(Exercise instructions): Output only the lines below that start at the line containing "Ba2BiAlS5 (Pnma), Co on Bi's site" and end at the line containing "functional: ML-r2SCAN+rVV10 with", with both ends kept.

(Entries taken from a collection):
╭──

Machine-learning estimates for real and hypothetical materials (not calculations):

cubic HfCu₂Sc (No. 225); ML-r2SCAN; C44: 58.6 GPa
monoclinic TlNa₃K₂Cl₆ (No. 12); ML-r2SCAN+rVV10; C44: 12.7 GPa
cubic NbMo₂N₄ (No. 227); ML-r2SCAN; C44: 118.6 GPa
rhombohedral ZnGaIrLa (No. 160); ML-r2SCAN; C44: 23.9 GPa
orthorhombic Ag₂Zr₃Mg₂ (No. 65); ML-r2SCAN; C44: 42.5 GPa
orthorhombic AlCoBeO₄ (No. 62); ML-r2SCAN+U; C44: 166.5 GPa
tetragonal Pd₂VTiCa (No. 119); ML-r2SCAN; C44: 31.8 GPa
trigonal Co₂DySi₂ (No. 164); ML-r2SCAN; C44: 110.2 GPa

A fitted model's guesses for possibly hypothetical materials (not simulated directly).

[ML-DFT (PBEsol)] Ni₂Co₂MgLa (Imm2, #44): FM stabilisation energy against the most favourable competing order = 8 meV per magnetic atom
[ML-DFT (r2SCAN)] La8MgAl2 (Immm): figure of merit ρλ along the optimal transport axis = 19.2 ×10⁻¹⁶ Ω m²
[ML-r²SCAN+rVV10] CuGaGeP₃ (Pc, #7): intensity reflection coefficient at 550 nm = 31.0 %
[ML-r²SCAN+rVV10] Sn₁₅Te₂Se₃O₁₀ (P3̄m1, #164): cohesion energy calculated with SO coupling = 3.95 eV per atom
Values estimated by a neural network for real and hypothetical materials (not calculations)

ML-r2SCAN+U+rVV10 predicts that MgSb2F12 (P-1, #2) has a vibrational free energy (600 K) of -72 meV/atom.
ML-r2SCAN+rVV10 predicts that CsTmS2 (P63/mmc) has a vibrational free energy (600 K) of -177 meV/atom.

Surrogate-model predictions (not first-principles results):

Compound & Space group & Functional & −Re(ε)/Im(ε) at a wavelength of 633 nm \\
\hline
TaAu10 & Fd-3m & ML-r2SCAN & 0.60 \\
hexagonal SrHfS2 & P6_3/mmc & ML-r2SCAN & 0.23 \\
monoclinic Sr3Ni2Sn4 & C2/m & ML-r2SCAN & 0.05 \\
Y6Ti21Fe13Pt3 & P1 & ML-r2SCAN & 0.01 \\
hexagonal Hf6ZnAu2 & P-6 & ML-r2SCAN & 0.05 \\
hexagonal Y3Rh2TaZn3 & P-62m & ML-r2SCAN & 0.15 \\
tetragonal Ba4NiZn3 & P4/mmm & ML-r2SCAN & 0.28 \\
CaCu5In & R-3m & ML-r2SCAN & 1.21 \\
LaMg7Bi5 & Pm-3 & ML-r2SCAN & 0.03 \\
rhombohedral La6Ag5Au & R3m & ML-r2SCAN & 0.33 \\
orthorhombic Sc2Zn3Si & Pmc2_1 & ML-r2SCAN & 0.04 \\
tetragonal Sc3Al & I4/mmm & ML-r2SCAN & 0.21 \\
rhombohedral Sr2SiAs & R-3m & ML-r2SCAN+rVV10 & 0.01 \\
Y2ZrGa15Pd18 & Cmmm & ML-r2SCAN & 0.32 \\
cubic RhIrCuSi & F-43m & ML-r2SCAN & 0.06 \\
orthorhombic MgZnAg & Imma & ML-r2SCAN & 0.95 \\
CaMg4FeIr3 & P21/m & ML-r2SCAN & 0.07 \\
NiAg3 & P63/mmc & ML-r2SCAN & 0.63 \\
tetragonal Sc5Ni4Al & P4/mmm & ML-r2SCAN & 0.03 \\
hexagonal Zr6GaBi2 & P-62m & ML-r2SCAN & 0.17 \\
tetragonal Ba2Au2In & P4/mbm & ML-r2SCAN & 0.39 \\
tetragonal SrAu4Al2 & I4/mmm & ML-r2SCAN & 0.46 \\
tetragonal BaIn2Si2 & I4/mmm & ML-r2SCAN & 0.02 \\
trigonal LaLu3GaPt5 & P-3m1 & ML-r2SCAN+rVV10 & 0.40 \\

Crystal & Space group & Theory & Volume-normalised absorption cross-section of a small spherical particle in water over 400–700 nm [μm²/μm³] \\
\hline
Sr3Ga9Ag36Au8 & P31m & ML-r2SCAN meta-GGA & 24 \\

La3AgSiSe7 (No. 173), vacant Ag site
functional: ML-DFT-HSE06
remark: further charges may be stable
(0/1−) thermodynamic transition level above the valence band edge: 0.4 eV

Ba5Zn2(BO3)4F2 (No. 15), Be substituting for B
functional: ML-DFT-HSE06
remark: further charges may be stable
(0/1−) thermodynamic transition level above the valence band edge: 1.0 eV

olivine magnesium orthogermanate, Al substituting for Ge
functional: ML-DFT-HSE06
remark: further charges may be stable
(0/1−) thermodynamic transition level above the valence band edge: 1.3 eV

strontium thiocyanate (No. 15), interstitial H
functional: ML-DD-RSH-CAM
remark: further charges may be stable
(0/1−) thermodynamic transition level above the valence band edge: 3.6 eV

niobium trisulfide (No. 14), Cl substituting for S
functional: ML-DFT-HSE06
remark: further charges may be stable
(0/1−) thermodynamic transition level above the valence band edge: 0.7 eV

Ba2BiAlS5 (Pnma), Co on Bi's site
functional: ML-DFT-HSE06
remark: further charges may be stable
(0/1−) thermodynamic transition level above the valence band edge: 0.9 eV

Ca2AlGeP (No. 11), S substituting for P
functional: ML-r2SCAN+rVV10 with HSE06 band edges
remark: further charges may be stable
(0/1−) thermodynamic transition level above the valence band edge: 0.7 eV

BaMg2PtO5 (No. 127), Ba antisite on the Mg site
functional: ML-r2SCAN with HSE06 band edges
remark: further charges may be stable
(0/1−) thermodynamic transition level above the valence band edge: 2.9 eV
# A fitted model's guesses for real and hypothetical materials

When the (112) surface of La2Ag3In4Ga (P-4m2) is calculated with ML-r2SCAN, the *NH3 adsorption energy ΔE from r2SCAN is -0.94 eV. When the (013) surface of Au2VSb (Pmma) is calculated with ML-RPBE, the E_ads(C) from RPBE is 3.10 eV. When the (011) surface of La4SnSbN (Cmcm) is calculated with ML-RPBE, the E_ads of OH (RPBE) is -2.28 eV. We ran an ML model of the study of adsorption in HSE06+D4 (starting from r²SCAN's structures) on the (010) surface of HfNb3 (Immm) and found that its H* adsorption energy ΔE_ads (hybrid DFT, HSE06+D4) is -1.24 eV. We ran ML-RPBE on the (120) surface of CrSnBiW (Pmn2_1) and found that its E_ads(H) from RPBE is -0.42 eV. When the (0001) surface of Ti5CuBi3 (P6_3/mcm) is calculated with ML-RPBE, the E_ads(N) from RPBE is -2.30 eV. When the (102) surface of Al2Si8B7Pt14N (Pnma) is calculated with ML-RPBE, the E_ads(C) from RPBE is 2.82 eV. We ran ML-RPBE on the (100) surface of MnRuCo2 (P4/mmm) and found that its E_ads(N) from RPBE is -0.79 eV. We ran ML-r2SCAN on the (101) surface of Sc2TiS (Pnma) and found that its r²SCAN ΔE_ads(H) is -1.32 eV. We ran ML-BEEF-vdW, on RPBE's structures on the (110) surface of FeTh3 (Pm-3m) and found that its H adsorption energy (BEEF-vdW) is -0.62 eV. We ran ML-RPBE on the (110) surface of Ge3N4 (I-43d) and found that its E_ads(O) from RPBE is 1.39 eV. We ran ML-RPBE on the (10-11) surface of Rh3Se2 (R32) and found that its E_ads(N) from RPBE is 1.35 eV. We ran ML-RPBE on the (311) surface of ordered Ta0.5Nb0.5W (Fm-3m) and found that its E_ads of OH (RPBE) is -1.56 eV. We ran ML-r2SCAN on the (100) surface of Ni2V(CN)8 (I4/mcm) and found that its r²SCAN ΔE_ads(O) is 1.17 eV. When the (111) surface of NiSi2Au13 (I4/mmm) is calculated with ML-RPBE, the E_ads(N) from RPBE is 0.63 eV. When the (010) surface of TlFeTe2 (Fdd2) is calculated with an ML model of the study of adsorption in HSE06 (starting from r²SCAN+rVV10's structures), the HSE06 ΔE_ads(S) is 0.62 eV. When the (121) surface of Pr3Pd4Si4 (Immm) is calculated with an ML model of the study of adsorption in HSE06 (starting from r²SCAN+rVV10's structures), the HSE06 ΔE_ads(H) is -0.54 eV. We ran an ML model of the study of adsorption in HSE06 (starting from r²SCAN's structures) on the (102) surface of ordered Hg0.75Zn0.25Te (I-42m) and found that its HSE06 ΔE_ads(C) is 4.80 eV. When the (0001) surface of Bi2BTe4 (R-3m) is calculated with ML-RPBE, the E_ads of COOH (RPBE) is 0.70 eV. We ran ML-r2SCAN on the (100) surface of NiAgIn4 (P4/nbm) and found that its r²SCAN ΔE_ads(Cl) is -1.17 eV. When the (013) surface of RhMoGa (Pnma) is calculated with ML-RPBE, the E_ads(C) from RPBE is 1.80 eV. We ran ML-RPBE on the (001) surface of Sc2Mn4Pt3C3 (Cmcm) and found that its E_ads(O) from RPBE is -0.07 eV. We ran an ML model of the study of adsorption in HSE06+D4 (starting from r²SCAN's structures) on the (100) surface of Cs3AlSb2 (Ibam) and found that its O* adsorption energy ΔE_ads (hybrid DFT, HSE06+D4) is 0.14 eV. We ran ML-RPBE on the (0001) surface of Na4WSe4S (P3) and found that its E_ads(S) from RPBE is 0.44 eV. When the (110) surface of Be2SnSiP4 (I-4) is calculated with ML-RPBE, the E_ads(C) from RPBE is 3.08 eV. When the (001) surface of HfRh (Pmma) is calculated with an ML model of the study of adsorption in HSE06+D4 (starting from r²SCAN's structures), the HSE06-D4 adsorption energy of CO is -1.91 eV. When the (001) surface of Sb9Ir3Se16 (P21/m) is calculated with an ML model of the study of adsorption in HSE06 (starting from r²SCAN's structures), the HSE06 ΔE_ads(H) is 0.23 eV. When the (001) surface of Pt7Au5Be10 (Amm2) is calculated with ML-RPBE, the E_ads(H) from RPBE is -0.07 eV. When the (110) surface of CaRh4P3 (P4/mmm) is calculated with ML-r2SCAN, the *OH adsorption energy ΔE from r2SCAN is -1.21 eV. When the (10-1) surface of Zn4InCu4Rh6 (P2) is calculated with ML-r2SCAN, the r²SCAN ΔE_ads(O) is 0.47 eV. When the (104) surface of Ta5Mn4Co (P4/mmm) is calculated with ML-RPBE, the E_ads(S) from RPBE is -2.97 eV. When the (301) surface of RhZn8 (I4/mmm) is calculated with ML-RPBE, the E_ads(H) from RPBE is 0.02 eV.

╰──

(Task solution):
Ba2BiAlS5 (Pnma), Co on Bi's site
functional: ML-DFT-HSE06
remark: further charges may be stable
(0/1−) thermodynamic transition level above the valence band edge: 0.9 eV

Ca2AlGeP (No. 11), S substituting for P
functional: ML-r2SCAN+rVV10 with HSE06 band edges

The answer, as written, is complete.